What to produce
If a line in the entries below contains "₅O₆₅", copy it.

*** Data extract Section Begins ***

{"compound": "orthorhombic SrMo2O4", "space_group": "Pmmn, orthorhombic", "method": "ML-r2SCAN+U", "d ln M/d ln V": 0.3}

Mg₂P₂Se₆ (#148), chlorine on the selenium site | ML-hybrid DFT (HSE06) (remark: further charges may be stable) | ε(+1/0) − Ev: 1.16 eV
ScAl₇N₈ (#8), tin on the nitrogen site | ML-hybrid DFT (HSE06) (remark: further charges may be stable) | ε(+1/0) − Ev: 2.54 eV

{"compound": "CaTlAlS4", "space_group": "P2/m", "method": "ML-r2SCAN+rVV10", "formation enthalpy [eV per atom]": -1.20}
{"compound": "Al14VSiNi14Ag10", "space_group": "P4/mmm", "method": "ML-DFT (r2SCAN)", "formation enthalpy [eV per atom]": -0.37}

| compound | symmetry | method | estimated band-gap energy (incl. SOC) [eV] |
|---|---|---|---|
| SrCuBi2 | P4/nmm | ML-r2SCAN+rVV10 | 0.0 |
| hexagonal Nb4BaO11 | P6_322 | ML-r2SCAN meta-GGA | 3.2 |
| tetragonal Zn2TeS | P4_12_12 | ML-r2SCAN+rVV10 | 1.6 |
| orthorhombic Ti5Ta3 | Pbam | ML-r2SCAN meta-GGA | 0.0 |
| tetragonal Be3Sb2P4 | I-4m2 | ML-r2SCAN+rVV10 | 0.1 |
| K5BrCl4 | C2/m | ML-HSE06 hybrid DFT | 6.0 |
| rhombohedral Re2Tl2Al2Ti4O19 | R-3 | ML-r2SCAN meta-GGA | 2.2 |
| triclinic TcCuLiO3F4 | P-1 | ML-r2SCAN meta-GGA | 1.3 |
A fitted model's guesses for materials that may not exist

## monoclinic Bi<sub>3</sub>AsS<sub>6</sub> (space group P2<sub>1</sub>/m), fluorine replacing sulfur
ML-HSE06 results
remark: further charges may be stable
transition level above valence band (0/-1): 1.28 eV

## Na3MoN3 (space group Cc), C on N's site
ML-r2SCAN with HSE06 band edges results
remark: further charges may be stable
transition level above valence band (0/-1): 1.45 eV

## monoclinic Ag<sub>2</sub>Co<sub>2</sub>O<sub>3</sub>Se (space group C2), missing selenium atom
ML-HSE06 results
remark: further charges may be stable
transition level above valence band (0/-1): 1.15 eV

*** Data extract Section Ends ***
*** Data extract Section Begins ***

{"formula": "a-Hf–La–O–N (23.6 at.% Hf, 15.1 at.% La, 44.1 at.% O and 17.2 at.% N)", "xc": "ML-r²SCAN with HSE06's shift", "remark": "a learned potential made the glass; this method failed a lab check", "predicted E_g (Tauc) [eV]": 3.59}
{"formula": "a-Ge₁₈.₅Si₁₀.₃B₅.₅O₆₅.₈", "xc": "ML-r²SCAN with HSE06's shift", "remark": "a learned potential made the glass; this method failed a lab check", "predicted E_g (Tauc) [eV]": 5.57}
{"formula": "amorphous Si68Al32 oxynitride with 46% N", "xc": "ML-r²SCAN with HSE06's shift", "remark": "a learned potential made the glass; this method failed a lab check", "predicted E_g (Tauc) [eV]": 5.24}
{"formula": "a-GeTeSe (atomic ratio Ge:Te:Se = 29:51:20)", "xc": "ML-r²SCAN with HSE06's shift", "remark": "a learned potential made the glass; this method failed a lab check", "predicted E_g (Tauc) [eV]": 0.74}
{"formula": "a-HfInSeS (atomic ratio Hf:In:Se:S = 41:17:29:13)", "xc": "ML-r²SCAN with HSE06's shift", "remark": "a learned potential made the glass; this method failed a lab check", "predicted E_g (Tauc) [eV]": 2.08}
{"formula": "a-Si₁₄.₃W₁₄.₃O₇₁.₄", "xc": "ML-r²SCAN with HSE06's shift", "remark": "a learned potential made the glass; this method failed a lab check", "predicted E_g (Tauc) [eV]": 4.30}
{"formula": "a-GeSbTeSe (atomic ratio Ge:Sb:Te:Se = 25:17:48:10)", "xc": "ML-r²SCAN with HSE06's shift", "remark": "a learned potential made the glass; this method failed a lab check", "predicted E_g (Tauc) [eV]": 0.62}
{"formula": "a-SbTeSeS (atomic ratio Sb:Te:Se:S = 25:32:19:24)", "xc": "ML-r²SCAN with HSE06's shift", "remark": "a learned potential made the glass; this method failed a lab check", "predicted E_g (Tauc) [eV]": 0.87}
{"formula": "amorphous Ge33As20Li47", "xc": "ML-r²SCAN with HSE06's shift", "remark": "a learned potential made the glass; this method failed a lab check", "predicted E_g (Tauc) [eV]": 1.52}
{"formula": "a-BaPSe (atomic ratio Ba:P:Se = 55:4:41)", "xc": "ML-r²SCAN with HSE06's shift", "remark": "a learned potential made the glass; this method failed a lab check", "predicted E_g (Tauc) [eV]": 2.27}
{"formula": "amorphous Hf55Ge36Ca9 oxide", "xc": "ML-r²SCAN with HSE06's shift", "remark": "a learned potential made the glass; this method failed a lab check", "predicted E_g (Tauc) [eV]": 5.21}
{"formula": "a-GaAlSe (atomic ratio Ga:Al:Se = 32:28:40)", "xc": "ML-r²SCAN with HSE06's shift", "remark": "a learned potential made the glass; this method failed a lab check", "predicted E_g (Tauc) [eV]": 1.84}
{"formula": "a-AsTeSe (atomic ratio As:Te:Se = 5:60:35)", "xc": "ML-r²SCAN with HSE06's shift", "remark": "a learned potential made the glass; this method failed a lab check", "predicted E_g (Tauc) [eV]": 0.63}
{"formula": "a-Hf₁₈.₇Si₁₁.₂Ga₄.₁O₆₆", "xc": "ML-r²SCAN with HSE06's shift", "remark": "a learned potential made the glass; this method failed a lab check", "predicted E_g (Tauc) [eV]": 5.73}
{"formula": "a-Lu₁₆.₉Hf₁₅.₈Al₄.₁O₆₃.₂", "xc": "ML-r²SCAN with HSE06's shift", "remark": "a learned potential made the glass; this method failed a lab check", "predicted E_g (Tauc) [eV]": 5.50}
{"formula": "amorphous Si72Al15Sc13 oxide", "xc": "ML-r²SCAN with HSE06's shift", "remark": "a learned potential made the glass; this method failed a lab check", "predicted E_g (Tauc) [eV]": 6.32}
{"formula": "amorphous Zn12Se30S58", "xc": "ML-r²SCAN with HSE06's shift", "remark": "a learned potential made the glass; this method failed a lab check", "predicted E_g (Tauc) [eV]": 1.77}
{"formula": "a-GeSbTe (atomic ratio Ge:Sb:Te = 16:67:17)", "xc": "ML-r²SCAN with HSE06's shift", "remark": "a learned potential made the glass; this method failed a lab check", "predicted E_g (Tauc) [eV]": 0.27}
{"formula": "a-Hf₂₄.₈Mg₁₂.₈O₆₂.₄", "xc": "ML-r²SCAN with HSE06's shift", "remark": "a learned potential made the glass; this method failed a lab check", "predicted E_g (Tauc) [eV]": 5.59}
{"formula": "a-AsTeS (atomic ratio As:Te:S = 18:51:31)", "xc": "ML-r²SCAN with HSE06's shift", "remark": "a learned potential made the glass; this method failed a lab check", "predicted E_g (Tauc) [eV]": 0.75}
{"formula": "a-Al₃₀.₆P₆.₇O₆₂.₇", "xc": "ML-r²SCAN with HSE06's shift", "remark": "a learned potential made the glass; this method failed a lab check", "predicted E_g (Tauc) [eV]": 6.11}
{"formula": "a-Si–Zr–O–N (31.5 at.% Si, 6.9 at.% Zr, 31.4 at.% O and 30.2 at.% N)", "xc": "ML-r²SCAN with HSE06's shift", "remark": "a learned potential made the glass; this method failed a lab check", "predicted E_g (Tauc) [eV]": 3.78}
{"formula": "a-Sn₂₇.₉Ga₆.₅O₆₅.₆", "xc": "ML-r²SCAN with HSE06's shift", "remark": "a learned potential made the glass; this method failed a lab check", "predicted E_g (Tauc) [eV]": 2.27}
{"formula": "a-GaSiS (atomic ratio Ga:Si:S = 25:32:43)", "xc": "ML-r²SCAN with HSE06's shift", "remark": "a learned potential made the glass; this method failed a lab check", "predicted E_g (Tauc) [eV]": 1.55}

*** Data extract Section Ends ***

Solution for this problem
{"formula": "a-Ge₁₈.₅Si₁₀.₃B₅.₅O₆₅.₈", "xc": "ML-r²SCAN with HSE06's shift", "remark": "a learned potential made the glass; this method failed a lab check", "predicted E_g (Tauc) [eV]": 5.57}
{"formula": "a-Sn₂₇.₉Ga₆.₅O₆₅.₆", "xc": "ML-r²SCAN with HSE06's shift", "remark": "a learned potential made the glass; this method failed a lab check", "predicted E_g (Tauc) [eV]": 2.27}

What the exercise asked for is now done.